PROMPT: Which of the lines in the records below hold the string "normalised"? Copy every one of them.

[Stored items]
First-principles data

## CuAl2-type dimanganese boride, double counting: fixed, bands: r2scan, kelvin: 600
r2SCAN+DMFT at 600 K with a fixed double counting results
remark: with mostly assumed scattering
paramagnetic-state electron thermal conductivity at 600 K from dynamical mean-field theory: 35.8 W/m-K

## KAs8O12(AsF6) (space group Pmmm)
HSE results
computed smallest direct band-gap energy Eg,dir: 5.33 eV
computed band gap including spin-orbit coupling: 5.30 eV
ρ_calc: 2.97 g/cm^3
signed distance to the hull of all other phases (positive above): 50 meV atom⁻¹

## Ba2Ta6Nb9O32 (space group R-3)
r²SCAN results
rigidity modulus: 74 GPa
Young's modulus (Y): 190 GPa

## FeOs2GaAlSi3 (space group P-1), temperature: 300
Boltzmann equation in PET-MAD, on a structure that the potential relaxed and DFT didn't results
coherence (tunnelling) conductivity normalised to total κL at 300 K (BTE, MLIP force constants): 7.46 %
four-phonon scattering fraction for heat-carrying phonons at 300 K (BTE, MLIP): 2.4 %
phonon mean-free-path at a normalised accumulated thermal conductivity of 0.5 at 300 K (Peierls–Boltzmann equation, ML interatomic potential): 47.5 nm
κ_lat (a axis, 300 K, MLIP-BTE): 5.88 W/m-K
κL along b at 300 K (BTE, MLIP): 4.87 W/m-K
MLIP-based BTE lattice thermal conductivity along c at 300 K: 5.40 W/m-K

## Sn3As4(111) slab (space group P-43m)
r²SCAN results
remark: may be polar
surface formation energy: 0.60 J m⁻²

## PtTe5 (space group P21/m)
r²SCAN results
net magnetic moment μ: 0.00 Bohr magnetons per atom

## LiPaO3(10-14) slab (space group R3c)
r²SCAN results
E_vac − E_VBM: 6.11 eV

## KBiTi2O6 (space group Pmm2)
r²SCAN results
ΔEf: -2.68 eV/atom

## Li3VO4 (lithium orthovanadate) (space group I-42m), temperature: 300
Boltzmann equation in PET-MAD, on a structure that the potential relaxed and DFT didn't results
mean lattice thermal conductivity κL at 300 K (BTE, machine learning potential): 15.24 W/m-K
maximum directional lattice thermal conductivity κ_lat at T = 300 K (BTE with MLIP force constants): 15.86 W/m-K
MLIP-BTE phonon thermal conductivity at 300 K, minimised over all directions: 14.00 W/m-K
κL anisotropy (max/min) at 300 K from the phonon BTE with an ML potential: 1.13
direction-averaged LTC in the isotopically pure limit at 300 K (MLP-based phonon BTE): 15.38 W/m-K
MLIP-BTE average phonon linewidth normalized by frequency at 300 K: 1.31 %

## NbMo2Tc3(10-12) slab (space group P-3m1)
r2SCAN+rVV10 results
surface formation energy: 3.05 J m⁻²

## W4FeB4 (space group C2/m)
GGA-PBEsol results
bulk elastic modulus: 362 GPa

## HgCdZnS3 (space group Imm2), temperature: 300, mass of: S, mass: 24.0
Boltzmann equation in PET-MAD, on a structure that the potential relaxed and DFT didn't, with S's mass set to 24 results
wave-like tunneling fraction of κL at 300 K from the Boltzmann transport equation with a machine learning potential and one element's atomic mass altered: 8.81 %
4ph share of the total scattering rate of heat-carrying phonons at 300 K (phonon BTE with an ML potential, mass substitution on one element): 24.6 %
phonon MFP at 50% κL accumulation at 300 K from the MLIP-based BTE with the atomic mass of one element modified: 8.0 nm
a-axis lattice thermal conductivity at 300 K (BTE, machine-learned potential, atomic mass of one element modified): 2.08 W/m-K
κL along b at 300 K (BTE, MLIP, one element's mass modified): 1.95 W/m-K
phonon thermal conductivity in the c direction at 300 K from the Boltzmann transport equation using a machine-learned interatomic potential, with one element's mass altered: 0.61 W/m-K

## YThO2N (space group Ibca)
r²SCAN results
computed smallest direct band-gap energy Eg,dir: 2.48 eV

## MgBe2O3 (space group Imm2)
HSE results
mean atomic volume: 8.2 Å3/atom

## Y3ScO6 (space group Ia-3), temperature: 300
HSE results
κL,c (300 K, BTE, HSE06): 8.26 W/m-K

## Pt6SbAsTe2 (space group P-6m2)
r2SCAN+D4 results
ρ_calc: 13.89 g/cm^3
signed distance to the hull of all other phases (positive above): 130 meV atom⁻¹
density of states at the Fermi level: 0.46 per eV per atom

YOUR SOLUTION:
coherence (tunnelling) conductivity normalised to total κL at 300 K (BTE, MLIP force constants): 7.46 %
phonon mean-free-path at a normalised accumulated thermal conductivity of 0.5 at 300 K (Peierls–Boltzmann equation, ML interatomic potential): 47.5 nm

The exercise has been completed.